### Your instructions
Starting at the line that holds "[001] strain of", copy every line exactly through the end of the data, and no others.

### Raw data
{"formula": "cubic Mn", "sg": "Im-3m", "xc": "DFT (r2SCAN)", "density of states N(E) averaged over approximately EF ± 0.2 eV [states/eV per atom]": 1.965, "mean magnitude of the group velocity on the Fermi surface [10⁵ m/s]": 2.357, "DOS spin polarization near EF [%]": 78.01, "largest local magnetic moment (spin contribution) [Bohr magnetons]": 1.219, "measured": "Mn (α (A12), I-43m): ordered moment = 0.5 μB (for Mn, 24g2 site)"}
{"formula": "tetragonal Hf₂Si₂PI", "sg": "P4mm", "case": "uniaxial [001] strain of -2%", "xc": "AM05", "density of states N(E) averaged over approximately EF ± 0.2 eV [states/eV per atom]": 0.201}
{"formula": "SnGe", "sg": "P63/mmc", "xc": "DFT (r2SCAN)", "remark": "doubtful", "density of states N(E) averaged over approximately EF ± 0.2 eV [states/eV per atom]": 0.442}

### Reply
{"formula": "tetragonal Hf₂Si₂PI", "sg": "P4mm", "case": "uniaxial [001] strain of -2%", "xc": "AM05", "density of states N(E) averaged over approximately EF ± 0.2 eV [states/eV per atom]": 0.201}
{"formula": "SnGe", "sg": "P63/mmc", "xc": "DFT (r2SCAN)", "remark": "doubtful", "density of states N(E) averaged over approximately EF ± 0.2 eV [states/eV per atom]": 0.442}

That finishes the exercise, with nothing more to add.